§ **DIRECTIONS**
Using the data below, return the stretch from the line that contains "# Output of" through the line that contains "ML-r²SCAN on a learned potential's paths run on BaSrCd2O2S2", both included, exactly as it stands and nothing beyond it.

[Saved data entries]

{"formula": "PrMnNi4", "sg": "Cmmm", "xc": "ML-r²SCAN", "bulk modulus [GPa]": 133}
{"formula": "rhodium(111)/magnesium fluoride (100) interface", "xc": "ML-r2SCAN+rVV10 with HSE06 band edges", "electron barrier [eV]": 3.15}
{"formula": "RbLaCO4", "sg": "P4/nmm, no. 129", "xc": "ML-r²SCAN", "electron effective mass [m_e]": 1.47}
{"formula": "Ir2NbZn", "sg": "P4/mmm, no. 123", "xc": "ML-r²SCAN", "estimated band gap [eV]": 0.00}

| crystal | space group | system | method | remark | result |
|---|---|---|---|---|---|
| V12PdPt3 | Pmmm | - | ML-DFT-r2SCAN | - | max. atomic-sphere spin moment ms 0.75 Bohr magnetons |
| NdGa2HgAs2 | I4/mcm | - | ML-DFT-r2SCAN | - | largest principal value of ωp 4.58 eV |
| CuFeTi(NO4)3 | R3c | - | ML-r2SCAN+U and HSE06 | - | αel 23.8 Å³ per formula unit |
| TiSb on ZnSe(110) | - | - | ML-r2SCAN with HSE06 band edges | this method failed a lab check | Schottky barrier height for holes 1.58 eV |
| La3Co4P13 | Pm-3n | - | ML-DFT-r2SCAN | - | bulk modulus (K) 124 GPa |
| ScAg | Pm-3m | (210) surface | ML-DFT-r2SCAN | - | directionally averaged tensile surface stress 1.17 N/m |
| MnFeAg | P4/nmm | - | ML-DFT-r2SCAN | - | intensity reflection coefficient at 633 nm 60.8 % |
| V3Ge(100) contact to GdGaO3(110) | - | - | ML-r2SCAN+rVV10 with HSE06 band edges | this method failed a lab check; 4f levels left out | Schottky barrier height for holes 3.84 eV |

Estimates, from a fitted model

Thanks — so Fe2As2Ir has an ML-estimated work function of 5.1 electron volts, right?
ML-estimated bulk modulus K of Ce5Si14Ni8Pt at 300 K: 126 gigapascals
entry: AgSb(PSe3)2 | ML-estimated highest Raman-active frequency | 55.4 meV
LiLa4Co4Si3O17 is associated with an ML-estimated bulk modulus of 126 GPa.
Na9NO3 — ML-estimated band gap: 2.5 eV
In what follows, the ML-estimated bulk modulus K of NdFeAsO0.86F0.14 is taken as 106 GPa.
The ML-estimated band gap energy shown by Ba3Cr2(PS4)4 is 2.10 eV.
The ML-estimated band gap of La3CeP4 is 0.04 eV at ambient temperature.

# Output of a DFT surrogate for materials that may not exist (not simulated directly)

ML-r2SCAN+rVV10 predicts that SnPtI$_6$ in P$\bar{3}$1c has a vibrational Helmholtz energy A$_{vib}$ at 100 K of 4 meV atom⁻¹.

- CaCu3MnP3O12 (R-3), (10-11) surface: ML-DFT (r2SCAN) ΔE_ads(H2O) at the r²SCAN level -1.17 eV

Approximate values from a learned model (not calculations):

When NH4Cd2ClF4 (space group Pmmn) is calculated with ML-r²SCAN, the electronic dielectric constant is 2.59.
When Re(0001) in contact with diamond-type C(111) is calculated with ML-r²SCAN+rVV10 with HSE06 band edges, the Schottky barrier Φn is 4.06 eV.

According to ML-r2SCAN+rVV10, monoclinic Cd3GaSb3 (P2/m, no. 10) has a ΔEf of -0.02 eV/atom. According to ML-GGA-PBEsol, NbAs3 (Pm-3m) has a ΔEf of -0.19 eV/atom.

Predictions of a model fitted to DFT for real and hypothetical materials (not calculations):

ML-r2SCAN+rVV10 run on SrBeAs2 (Fmm2) finished: B_0 = 59 GPa
ML-r²SCAN run on orthorhombic RuTiB (Pnma, No. 62) finished: B_0 = 253 GPa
Properties predicted by machine learning for possibly hypothetical materials (not first-principles results).

ML-HSE06 on a learned potential's paths run on CsTlHgF6 (P-4m2), F(i) migration, ion charge: -1, path: the easiest finished: migration barrier = 0.4 eV
ML-r²SCAN on a learned potential's paths run on half-Heusler LiInSi, v(In) migration, path: the easiest finished: migration barrier = 1.1 eV
ML-r²SCAN on a learned potential's paths run on Ca6Zn16Ir (Im-3m), Zn(i) migration, path: the easiest finished: migration barrier = 0.2 eV
ML-r²SCAN on a learned potential's paths run on K4Ga3Ge4P (Cm), Ga(i) migration, path: the easiest finished: migration barrier = 0.5 eV
ML-r²SCAN on a learned potential's paths run on BaSrCd2O2S2 (P3m1), v(S) migration, ion charge: 3, path: the easiest finished: migration barrier = 1.1 eV
ML-r²SCAN on a learned potential's paths run on NiPdGe (P4/nmm), Ge(i) migration, path: the easiest finished: migration barrier = 0.9 eV
ML-r²SCAN+rVV10 on a learned potential's paths run on Rb3Nb3Tl6Te4S8 (Cc), v(Tl) migration, ion charge: 1, path: the easiest finished: migration barrier = 0.4 eV
ML-r²SCAN on a learned potential's paths run on YbPdBN (I-4m2), Yb(i) migration, path: the easiest finished: migration barrier = 1.2 eV
ML-r²SCAN on a learned potential's paths run on Ca4IrO6 (R-3c), v(O) migration, path: the easiest finished: migration barrier = 1.2 eV
ML-r²SCAN+rVV10 on a learned potential's paths run on SiTeO5 (I-4), Te(i) migration, ion charge: 2, path: the easiest finished: migration barrier = 1.3 eV
ML-r²SCAN on a learned potential's paths run on Ra3Co(CN)3 (P63/m), v(N) migration, ion charge: -3, path: the easiest finished: migration barrier = 1.6 eV
ML-r²SCAN+rVV10 on a learned potential's paths run on In2GaSn3Se6S2 (I-42d), v(Se) migration, path: the easiest finished: migration barrier = 0.9 eV
ML-r²SCAN on a learned potential's paths run on FeMo2AlC2 (P63/mmc), v(Al) migration, path: the easiest finished: migration barrier = 0.7 eV
ML-r²SCAN on a learned potential's paths run on Sc7SiN8 (Fm-3m), N migration by the vacancy mechanism, path: the easiest finished: migration barrier = 3.4 eV
ML-r²SCAN on a learned potential's paths run on Ba3LiThF11 (Cmcm), v(Ba) migration, ion charge: 2, path: the easiest finished: migration barrier = 1.6 eV
ML-r²SCAN on a learned potential's paths run on chi-Fe5C2, v(C) migration, path: the easiest finished: migration barrier = 1.6 eV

an orthorhombic P2O5(100)/cubic PbTiO3(110) junction was studied in ML-r2SCAN+rVV10 (remark: this method failed a lab check), where its work of separation (WoS) equals 0.83 J/m².

a cubic Nb3Al2C(100)/orthorhombic HfSi(210) junction, coincidence cell 4 was studied in ML-r2SCAN+rVV10 (remark: this method failed a lab check), where its work of separation (WoS) equals 3.27 J/m².

Within ML-r2SCAN+rVV10, a tetragonal In(101)/cubic InP(110) junction (remark: this method failed a lab check) is found to have a work of separation (WoS) of 0.83 J/m².

Within ML-r2SCAN+rVV10, a cubic MgO(100)/orthorhombic RuGa2(001) junction (remark: this method failed a lab check) is found to have a work of separation (WoS) of 0.76 J/m².

Within ML-r2SCAN+rVV10, I-42m Cu2ZnSiTe4(001) on Fm-3m BaO(100) (remark: this method failed a lab check) is found to have a work of separation (WoS) of 0.78 J/m².

Fd-3m ZrMo2(110) on Fm-3m NaCl(100), fit 2 was studied in ML-r2SCAN+rVV10 (remark: this method failed a lab check), where its work of separation (WoS) equals 0.67 J/m².

Within ML-r2SCAN+rVV10, a tetragonal WSi2(101)/orthorhombic Pt2Ge3(100) junction (remark: this method failed a lab check) is found to have a work of separation (WoS) of 2.78 J/m².

a cubic InP(110)/monoclinic Te2O5(100) junction, coincidence cell 2 was studied in ML-r2SCAN+rVV10 (remark: this method failed a lab check), where its work of separation (WoS) equals 1.61 J/m².

Within ML-r2SCAN+rVV10, a hexagonal Pd2Si(0001)/orthorhombic ZnGeN2(010) junction (remark: this method failed a lab check) is found to have a work of separation (WoS) of 2.24 J/m².

Pmn21 WTe2(001) on P42/mnm SnO2(100) was studied in ML-r2SCAN+rVV10 (remark: this method failed a lab check), where its work of separation (WoS) equals 0.34 J/m².

a cubic Co2MnSi(111)/cubic YMg(110) junction was studied in ML-r2SCAN+rVV10 (remark: this method failed a lab check), where its work of separation (WoS) equals 3.42 J/m².

Within ML-r2SCAN+rVV10, a tetragonal InGaAs2(001) [zincblende (100)]/tetragonal RbAlF4(001) junction (remark: this method failed a lab check) is found to have a work of separation (WoS) of 0.22 J/m².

At the ML-r2SCAN+U level, Ba$_2$GdCoCu$_2$MoO$_8$ (Pmmm) shows an effective mass of electrons of 1.10 m_0. According to ML-r2SCAN+rVV10, Rb$_2$InP$_2$S$_7$ (C2/m) has an effective mass of electrons of 1.18 m_0. According to ML-r2SCAN+rVV10, Sr$_4$OBr$_6$ (P6$_3$mc) has an effective mass of electrons of 0.36 m_0. At the ML-r2SCAN+U level, SrV$_2$F$_{12}$ (C2/c) shows an effective mass of electrons of 21.0 m_0.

Learned estimates of DFT results for possibly hypothetical materials.

SmTaO4 (space group I41/amd) by ML-r²SCAN => electron-polaron mass m_pol 1.33 m_e
TeTiAu (space group No. 12) by ML-r²SCAN => Debye temperature θ_D 187 K
Na₁₇Eu₁₁Sb₈O₃₆ (space group No. 8) by ML-HSE => predicted band gap with SOC 1.10 eV
amorphous tin zinc zirconium gallium oxide (Sn₀.₅₆Zn₀.₂₄Zr₀.₁₆Ga₀.₀₄O₁.₇₄) by ML-r²SCAN+rVV10 (remark: a learned potential made the glass) => average cation CN 5.58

§ **EXERCISE ANSWER**
# Output of a DFT surrogate for materials that may not exist (not simulated directly)

ML-r2SCAN+rVV10 predicts that SnPtI$_6$ in P$\bar{3}$1c has a vibrational Helmholtz energy A$_{vib}$ at 100 K of 4 meV atom⁻¹.

- CaCu3MnP3O12 (R-3), (10-11) surface: ML-DFT (r2SCAN) ΔE_ads(H2O) at the r²SCAN level -1.17 eV

Approximate values from a learned model (not calculations):

When NH4Cd2ClF4 (space group Pmmn) is calculated with ML-r²SCAN, the electronic dielectric constant is 2.59.
When Re(0001) in contact with diamond-type C(111) is calculated with ML-r²SCAN+rVV10 with HSE06 band edges, the Schottky barrier Φn is 4.06 eV.

According to ML-r2SCAN+rVV10, monoclinic Cd3GaSb3 (P2/m, no. 10) has a ΔEf of -0.02 eV/atom. According to ML-GGA-PBEsol, NbAs3 (Pm-3m) has a ΔEf of -0.19 eV/atom.

Predictions of a model fitted to DFT for real and hypothetical materials (not calculations):

ML-r2SCAN+rVV10 run on SrBeAs2 (Fmm2) finished: B_0 = 59 GPa
ML-r²SCAN run on orthorhombic RuTiB (Pnma, No. 62) finished: B_0 = 253 GPa
Properties predicted by machine learning for possibly hypothetical materials (not first-principles results).

ML-HSE06 on a learned potential's paths run on CsTlHgF6 (P-4m2), F(i) migration, ion charge: -1, path: the easiest finished: migration barrier = 0.4 eV
ML-r²SCAN on a learned potential's paths run on half-Heusler LiInSi, v(In) migration, path: the easiest finished: migration barrier = 1.1 eV
ML-r²SCAN on a learned potential's paths run on Ca6Zn16Ir (Im-3m), Zn(i) migration, path: the easiest finished: migration barrier = 0.2 eV
ML-r²SCAN on a learned potential's paths run on K4Ga3Ge4P (Cm), Ga(i) migration, path: the easiest finished: migration barrier = 0.5 eV
ML-r²SCAN on a learned potential's paths run on BaSrCd2O2S2 (P3m1), v(S) migration, ion charge: 3, path: the easiest finished: migration barrier = 1.1 eV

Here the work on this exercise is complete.